In the data that follows, find each line containing "nearest" and copy it.

START Stored data

Formula; Symmetry; System; Theory; Result
CaIrCoSi2; I-4m2; -; r2SCAN; "cell length a 3.979 Å; length of lattice vector c 9.985 Å"
tetragonal Sc₅Sb₄Te; I4/mmm, No. 139; -; r2SCAN; "cell length a 4.164 Å; length of lattice vector c 29.45 Å; crystallographic density Dx 5.459 g/cm3; mean nearest-neighbour distance 2.919 Å; mean nearest-neighbour (NN) distance of antimony for a coordination number of 6 2.940 Å"
orthorhombic Ti₅Ru₆As; Immm, No. 71; -; r2SCAN; "cell length a 4.311 Å; b lattice parameter 6.098 Å; length of lattice vector c 12.97 Å; crystallographic density Dx 8.970 g/cm3; mean nearest-neighbour distance 2.634 Å; closest atom–atom distance 2.632 Å"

END Stored data

_Response_
tetragonal Sc₅Sb₄Te; I4/mmm, No. 139; -; r2SCAN; "cell length a 4.164 Å; length of lattice vector c 29.45 Å; crystallographic density Dx 5.459 g/cm3; mean nearest-neighbour distance 2.919 Å; mean nearest-neighbour (NN) distance of antimony for a coordination number of 6 2.940 Å"
orthorhombic Ti₅Ru₆As; Immm, No. 71; -; r2SCAN; "cell length a 4.311 Å; b lattice parameter 6.098 Å; length of lattice vector c 12.97 Å; crystallographic density Dx 8.970 g/cm3; mean nearest-neighbour distance 2.634 Å; closest atom–atom distance 2.632 Å"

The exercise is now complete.